** Problem to work on **
Every record must be written out once more, with nothing added or omitted.

*** Information ***

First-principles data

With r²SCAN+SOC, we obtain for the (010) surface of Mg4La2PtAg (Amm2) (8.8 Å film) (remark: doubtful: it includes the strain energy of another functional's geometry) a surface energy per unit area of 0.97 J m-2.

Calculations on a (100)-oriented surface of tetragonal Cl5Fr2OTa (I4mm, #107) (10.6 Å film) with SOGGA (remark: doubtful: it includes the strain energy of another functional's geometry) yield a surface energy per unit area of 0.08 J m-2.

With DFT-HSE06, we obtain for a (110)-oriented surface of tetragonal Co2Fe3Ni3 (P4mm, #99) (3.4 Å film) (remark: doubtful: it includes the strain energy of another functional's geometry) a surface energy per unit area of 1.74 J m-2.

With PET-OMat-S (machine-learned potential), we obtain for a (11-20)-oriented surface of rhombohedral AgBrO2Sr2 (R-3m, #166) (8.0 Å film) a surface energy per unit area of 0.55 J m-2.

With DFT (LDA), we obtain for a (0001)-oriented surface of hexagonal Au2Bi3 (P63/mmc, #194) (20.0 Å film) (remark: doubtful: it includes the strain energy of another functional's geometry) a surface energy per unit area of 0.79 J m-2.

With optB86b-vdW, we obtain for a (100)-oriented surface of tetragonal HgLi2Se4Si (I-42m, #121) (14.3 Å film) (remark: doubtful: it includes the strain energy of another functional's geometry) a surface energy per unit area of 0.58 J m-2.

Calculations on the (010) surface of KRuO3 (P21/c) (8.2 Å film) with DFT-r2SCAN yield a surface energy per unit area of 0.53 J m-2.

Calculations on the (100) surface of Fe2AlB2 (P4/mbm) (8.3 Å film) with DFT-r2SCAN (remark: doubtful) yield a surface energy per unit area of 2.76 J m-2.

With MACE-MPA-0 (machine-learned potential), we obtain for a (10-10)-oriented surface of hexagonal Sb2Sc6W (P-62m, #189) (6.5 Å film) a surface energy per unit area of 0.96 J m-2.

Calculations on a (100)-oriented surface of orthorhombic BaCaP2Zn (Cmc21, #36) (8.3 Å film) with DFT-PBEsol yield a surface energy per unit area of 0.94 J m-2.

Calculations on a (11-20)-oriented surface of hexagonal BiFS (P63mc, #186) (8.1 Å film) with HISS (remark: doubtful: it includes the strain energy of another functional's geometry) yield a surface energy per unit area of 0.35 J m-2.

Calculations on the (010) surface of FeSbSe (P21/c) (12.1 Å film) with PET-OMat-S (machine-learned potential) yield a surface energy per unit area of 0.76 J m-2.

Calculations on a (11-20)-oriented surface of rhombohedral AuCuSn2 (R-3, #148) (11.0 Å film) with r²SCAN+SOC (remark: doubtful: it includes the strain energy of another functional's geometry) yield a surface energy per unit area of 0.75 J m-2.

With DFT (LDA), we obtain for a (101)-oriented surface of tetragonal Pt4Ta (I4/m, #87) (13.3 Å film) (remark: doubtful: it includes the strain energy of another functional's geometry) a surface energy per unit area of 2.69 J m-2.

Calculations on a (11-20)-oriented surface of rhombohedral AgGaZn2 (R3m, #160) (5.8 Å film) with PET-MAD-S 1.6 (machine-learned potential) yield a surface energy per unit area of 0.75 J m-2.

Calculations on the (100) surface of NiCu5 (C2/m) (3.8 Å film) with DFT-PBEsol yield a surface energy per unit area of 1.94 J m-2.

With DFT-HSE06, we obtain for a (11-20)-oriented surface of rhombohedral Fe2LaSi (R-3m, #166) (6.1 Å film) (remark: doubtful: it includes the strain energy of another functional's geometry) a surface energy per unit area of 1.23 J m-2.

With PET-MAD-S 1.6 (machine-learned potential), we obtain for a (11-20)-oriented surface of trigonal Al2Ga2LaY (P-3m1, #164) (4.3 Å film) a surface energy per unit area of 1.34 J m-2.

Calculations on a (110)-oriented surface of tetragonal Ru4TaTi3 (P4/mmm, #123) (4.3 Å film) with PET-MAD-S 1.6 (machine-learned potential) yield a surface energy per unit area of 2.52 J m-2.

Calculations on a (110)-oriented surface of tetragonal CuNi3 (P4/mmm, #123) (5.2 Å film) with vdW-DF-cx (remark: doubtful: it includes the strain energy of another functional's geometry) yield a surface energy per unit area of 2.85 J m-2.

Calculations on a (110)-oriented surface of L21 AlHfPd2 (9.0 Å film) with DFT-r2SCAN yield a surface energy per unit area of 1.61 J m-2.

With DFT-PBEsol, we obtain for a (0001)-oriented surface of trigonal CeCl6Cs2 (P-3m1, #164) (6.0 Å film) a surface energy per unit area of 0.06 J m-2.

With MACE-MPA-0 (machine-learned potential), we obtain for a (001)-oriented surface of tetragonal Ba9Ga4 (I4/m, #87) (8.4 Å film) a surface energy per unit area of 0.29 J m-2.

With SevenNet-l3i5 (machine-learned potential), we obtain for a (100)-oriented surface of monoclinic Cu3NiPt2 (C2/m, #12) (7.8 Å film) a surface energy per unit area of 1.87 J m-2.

*** End of Information ***

** Answer **
First-principles data

With r²SCAN+SOC, we obtain for the (010) surface of Mg4La2PtAg (Amm2) (8.8 Å film) (remark: doubtful: it includes the strain energy of another functional's geometry) a surface energy per unit area of 0.97 J m-2.

Calculations on a (100)-oriented surface of tetragonal Cl5Fr2OTa (I4mm, #107) (10.6 Å film) with SOGGA (remark: doubtful: it includes the strain energy of another functional's geometry) yield a surface energy per unit area of 0.08 J m-2.

With DFT-HSE06, we obtain for a (110)-oriented surface of tetragonal Co2Fe3Ni3 (P4mm, #99) (3.4 Å film) (remark: doubtful: it includes the strain energy of another functional's geometry) a surface energy per unit area of 1.74 J m-2.

With PET-OMat-S (machine-learned potential), we obtain for a (11-20)-oriented surface of rhombohedral AgBrO2Sr2 (R-3m, #166) (8.0 Å film) a surface energy per unit area of 0.55 J m-2.

With DFT (LDA), we obtain for a (0001)-oriented surface of hexagonal Au2Bi3 (P63/mmc, #194) (20.0 Å film) (remark: doubtful: it includes the strain energy of another functional's geometry) a surface energy per unit area of 0.79 J m-2.

With optB86b-vdW, we obtain for a (100)-oriented surface of tetragonal HgLi2Se4Si (I-42m, #121) (14.3 Å film) (remark: doubtful: it includes the strain energy of another functional's geometry) a surface energy per unit area of 0.58 J m-2.

Calculations on the (010) surface of KRuO3 (P21/c) (8.2 Å film) with DFT-r2SCAN yield a surface energy per unit area of 0.53 J m-2.

Calculations on the (100) surface of Fe2AlB2 (P4/mbm) (8.3 Å film) with DFT-r2SCAN (remark: doubtful) yield a surface energy per unit area of 2.76 J m-2.

With MACE-MPA-0 (machine-learned potential), we obtain for a (10-10)-oriented surface of hexagonal Sb2Sc6W (P-62m, #189) (6.5 Å film) a surface energy per unit area of 0.96 J m-2.

Calculations on a (100)-oriented surface of orthorhombic BaCaP2Zn (Cmc21, #36) (8.3 Å film) with DFT-PBEsol yield a surface energy per unit area of 0.94 J m-2.

Calculations on a (11-20)-oriented surface of hexagonal BiFS (P63mc, #186) (8.1 Å film) with HISS (remark: doubtful: it includes the strain energy of another functional's geometry) yield a surface energy per unit area of 0.35 J m-2.

Calculations on the (010) surface of FeSbSe (P21/c) (12.1 Å film) with PET-OMat-S (machine-learned potential) yield a surface energy per unit area of 0.76 J m-2.

Calculations on a (11-20)-oriented surface of rhombohedral AuCuSn2 (R-3, #148) (11.0 Å film) with r²SCAN+SOC (remark: doubtful: it includes the strain energy of another functional's geometry) yield a surface energy per unit area of 0.75 J m-2.

With DFT (LDA), we obtain for a (101)-oriented surface of tetragonal Pt4Ta (I4/m, #87) (13.3 Å film) (remark: doubtful: it includes the strain energy of another functional's geometry) a surface energy per unit area of 2.69 J m-2.

Calculations on a (11-20)-oriented surface of rhombohedral AgGaZn2 (R3m, #160) (5.8 Å film) with PET-MAD-S 1.6 (machine-learned potential) yield a surface energy per unit area of 0.75 J m-2.

Calculations on the (100) surface of NiCu5 (C2/m) (3.8 Å film) with DFT-PBEsol yield a surface energy per unit area of 1.94 J m-2.

With DFT-HSE06, we obtain for a (11-20)-oriented surface of rhombohedral Fe2LaSi (R-3m, #166) (6.1 Å film) (remark: doubtful: it includes the strain energy of another functional's geometry) a surface energy per unit area of 1.23 J m-2.

With PET-MAD-S 1.6 (machine-learned potential), we obtain for a (11-20)-oriented surface of trigonal Al2Ga2LaY (P-3m1, #164) (4.3 Å film) a surface energy per unit area of 1.34 J m-2.

Calculations on a (110)-oriented surface of tetragonal Ru4TaTi3 (P4/mmm, #123) (4.3 Å film) with PET-MAD-S 1.6 (machine-learned potential) yield a surface energy per unit area of 2.52 J m-2.

Calculations on a (110)-oriented surface of tetragonal CuNi3 (P4/mmm, #123) (5.2 Å film) with vdW-DF-cx (remark: doubtful: it includes the strain energy of another functional's geometry) yield a surface energy per unit area of 2.85 J m-2.

Calculations on a (110)-oriented surface of L21 AlHfPd2 (9.0 Å film) with DFT-r2SCAN yield a surface energy per unit area of 1.61 J m-2.

With DFT-PBEsol, we obtain for a (0001)-oriented surface of trigonal CeCl6Cs2 (P-3m1, #164) (6.0 Å film) a surface energy per unit area of 0.06 J m-2.

With MACE-MPA-0 (machine-learned potential), we obtain for a (001)-oriented surface of tetragonal Ba9Ga4 (I4/m, #87) (8.4 Å film) a surface energy per unit area of 0.29 J m-2.

With SevenNet-l3i5 (machine-learned potential), we obtain for a (100)-oriented surface of monoclinic Cu3NiPt2 (C2/m, #12) (7.8 Å film) a surface energy per unit area of 1.87 J m-2.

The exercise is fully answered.